Assignment
Track down each line below containing the string "with" and copy it.

Dataset entries
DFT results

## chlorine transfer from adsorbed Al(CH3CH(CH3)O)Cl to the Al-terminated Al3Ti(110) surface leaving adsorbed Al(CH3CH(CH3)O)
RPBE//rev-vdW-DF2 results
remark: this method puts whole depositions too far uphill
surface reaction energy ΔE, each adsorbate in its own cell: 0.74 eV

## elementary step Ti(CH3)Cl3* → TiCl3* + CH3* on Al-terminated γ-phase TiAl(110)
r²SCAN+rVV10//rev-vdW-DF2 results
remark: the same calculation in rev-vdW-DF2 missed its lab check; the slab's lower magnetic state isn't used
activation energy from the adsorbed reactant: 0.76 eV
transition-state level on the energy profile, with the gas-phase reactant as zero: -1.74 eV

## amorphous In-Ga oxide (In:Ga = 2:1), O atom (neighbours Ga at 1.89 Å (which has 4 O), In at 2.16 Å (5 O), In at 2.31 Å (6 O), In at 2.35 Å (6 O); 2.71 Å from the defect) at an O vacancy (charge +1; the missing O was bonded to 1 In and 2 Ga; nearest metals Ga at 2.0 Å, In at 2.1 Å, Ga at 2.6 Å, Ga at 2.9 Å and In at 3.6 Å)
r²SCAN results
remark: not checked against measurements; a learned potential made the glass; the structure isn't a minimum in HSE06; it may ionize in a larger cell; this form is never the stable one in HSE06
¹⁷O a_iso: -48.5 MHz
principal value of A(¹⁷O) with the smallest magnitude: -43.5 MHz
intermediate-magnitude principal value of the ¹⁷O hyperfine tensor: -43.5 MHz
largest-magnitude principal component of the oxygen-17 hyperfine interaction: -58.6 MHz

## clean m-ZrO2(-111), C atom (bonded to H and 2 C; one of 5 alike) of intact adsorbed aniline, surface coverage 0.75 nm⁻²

Exercise response
transition-state level on the energy profile, with the gas-phase reactant as zero: -1.74 eV
principal value of A(¹⁷O) with the smallest magnitude: -43.5 MHz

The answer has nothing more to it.